• _Work order_
Where the listing below has a line with "of 4.51 eV.", write out exactly that line and every line after it, stopping after the line with "of 3.02 eV.".

┄┄┄┄┄┄

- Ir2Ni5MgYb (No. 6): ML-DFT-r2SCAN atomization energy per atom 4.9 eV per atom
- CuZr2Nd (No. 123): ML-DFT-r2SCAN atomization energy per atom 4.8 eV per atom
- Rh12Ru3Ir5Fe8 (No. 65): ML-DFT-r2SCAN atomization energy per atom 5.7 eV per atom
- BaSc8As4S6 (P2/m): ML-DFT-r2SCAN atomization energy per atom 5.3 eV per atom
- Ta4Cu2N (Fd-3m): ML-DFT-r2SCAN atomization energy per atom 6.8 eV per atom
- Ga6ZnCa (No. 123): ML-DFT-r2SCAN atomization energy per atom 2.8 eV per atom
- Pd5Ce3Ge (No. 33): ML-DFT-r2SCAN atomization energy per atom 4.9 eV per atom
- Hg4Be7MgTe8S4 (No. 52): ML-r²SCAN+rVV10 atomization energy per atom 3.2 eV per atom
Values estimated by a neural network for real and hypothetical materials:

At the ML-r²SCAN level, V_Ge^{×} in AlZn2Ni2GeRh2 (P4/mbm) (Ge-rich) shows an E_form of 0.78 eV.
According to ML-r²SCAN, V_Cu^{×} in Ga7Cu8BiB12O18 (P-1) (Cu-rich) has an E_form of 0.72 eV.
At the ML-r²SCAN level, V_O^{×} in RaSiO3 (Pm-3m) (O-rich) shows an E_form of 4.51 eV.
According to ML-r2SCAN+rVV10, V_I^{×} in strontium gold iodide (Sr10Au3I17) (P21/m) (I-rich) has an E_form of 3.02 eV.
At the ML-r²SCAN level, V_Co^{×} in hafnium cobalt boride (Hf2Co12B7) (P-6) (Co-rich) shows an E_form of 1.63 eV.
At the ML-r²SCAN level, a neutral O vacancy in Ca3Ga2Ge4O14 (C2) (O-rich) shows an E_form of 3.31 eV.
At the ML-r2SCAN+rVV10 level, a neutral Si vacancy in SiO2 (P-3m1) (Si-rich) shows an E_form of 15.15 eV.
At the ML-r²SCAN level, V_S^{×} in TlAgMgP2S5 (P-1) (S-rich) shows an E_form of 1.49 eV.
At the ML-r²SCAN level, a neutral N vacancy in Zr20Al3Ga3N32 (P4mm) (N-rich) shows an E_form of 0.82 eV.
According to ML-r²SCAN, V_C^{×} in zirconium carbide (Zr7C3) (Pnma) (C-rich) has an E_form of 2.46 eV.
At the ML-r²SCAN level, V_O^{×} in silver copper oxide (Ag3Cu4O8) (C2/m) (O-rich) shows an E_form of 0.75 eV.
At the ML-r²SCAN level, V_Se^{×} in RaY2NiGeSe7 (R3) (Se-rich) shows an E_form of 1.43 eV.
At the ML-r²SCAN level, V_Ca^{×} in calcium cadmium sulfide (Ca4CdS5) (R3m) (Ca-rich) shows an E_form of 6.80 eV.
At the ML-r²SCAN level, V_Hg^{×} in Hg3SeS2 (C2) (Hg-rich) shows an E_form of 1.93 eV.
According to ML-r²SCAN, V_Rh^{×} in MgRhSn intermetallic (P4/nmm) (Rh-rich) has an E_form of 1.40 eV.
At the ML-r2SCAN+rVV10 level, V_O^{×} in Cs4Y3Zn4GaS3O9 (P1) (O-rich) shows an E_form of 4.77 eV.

┄┄┄┄┄┄

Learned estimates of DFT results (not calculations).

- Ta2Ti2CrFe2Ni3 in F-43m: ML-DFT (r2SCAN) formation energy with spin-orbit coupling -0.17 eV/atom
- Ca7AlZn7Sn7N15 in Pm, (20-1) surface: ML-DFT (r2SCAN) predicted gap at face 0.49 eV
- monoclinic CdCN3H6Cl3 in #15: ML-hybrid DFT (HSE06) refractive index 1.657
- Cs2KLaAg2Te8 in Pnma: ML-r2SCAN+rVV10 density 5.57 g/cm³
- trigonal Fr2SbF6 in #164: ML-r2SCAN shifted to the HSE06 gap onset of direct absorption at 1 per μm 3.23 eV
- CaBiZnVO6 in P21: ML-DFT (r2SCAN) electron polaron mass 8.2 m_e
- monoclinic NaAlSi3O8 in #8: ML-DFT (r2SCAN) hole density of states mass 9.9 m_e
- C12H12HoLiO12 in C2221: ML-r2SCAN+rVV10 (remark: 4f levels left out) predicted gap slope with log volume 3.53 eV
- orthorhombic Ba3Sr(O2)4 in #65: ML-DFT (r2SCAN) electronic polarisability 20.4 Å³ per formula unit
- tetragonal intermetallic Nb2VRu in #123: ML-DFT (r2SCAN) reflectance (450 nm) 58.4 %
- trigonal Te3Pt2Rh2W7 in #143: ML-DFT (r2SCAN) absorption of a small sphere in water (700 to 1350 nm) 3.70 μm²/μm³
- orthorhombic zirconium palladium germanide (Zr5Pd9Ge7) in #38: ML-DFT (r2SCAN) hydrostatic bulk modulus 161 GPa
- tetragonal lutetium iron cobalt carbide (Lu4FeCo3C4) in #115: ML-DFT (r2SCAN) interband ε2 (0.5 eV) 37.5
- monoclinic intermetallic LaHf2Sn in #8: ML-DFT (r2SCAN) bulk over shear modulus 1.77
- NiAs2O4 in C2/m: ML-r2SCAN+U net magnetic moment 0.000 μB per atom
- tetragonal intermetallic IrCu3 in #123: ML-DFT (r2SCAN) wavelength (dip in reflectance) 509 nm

┄┄┄┄┄┄

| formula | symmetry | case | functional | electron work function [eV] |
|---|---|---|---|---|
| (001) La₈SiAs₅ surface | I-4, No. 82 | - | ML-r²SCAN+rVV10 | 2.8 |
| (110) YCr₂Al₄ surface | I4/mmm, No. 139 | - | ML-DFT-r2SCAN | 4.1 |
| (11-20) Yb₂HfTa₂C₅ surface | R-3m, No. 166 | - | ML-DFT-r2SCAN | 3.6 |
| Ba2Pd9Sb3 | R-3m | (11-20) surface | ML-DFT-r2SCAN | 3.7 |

┄┄┄┄┄┄

• _Your solution_
At the ML-r²SCAN level, V_O^{×} in RaSiO3 (Pm-3m) (O-rich) shows an E_form of 4.51 eV.
According to ML-r2SCAN+rVV10, V_I^{×} in strontium gold iodide (Sr10Au3I17) (P21/m) (I-rich) has an E_form of 3.02 eV.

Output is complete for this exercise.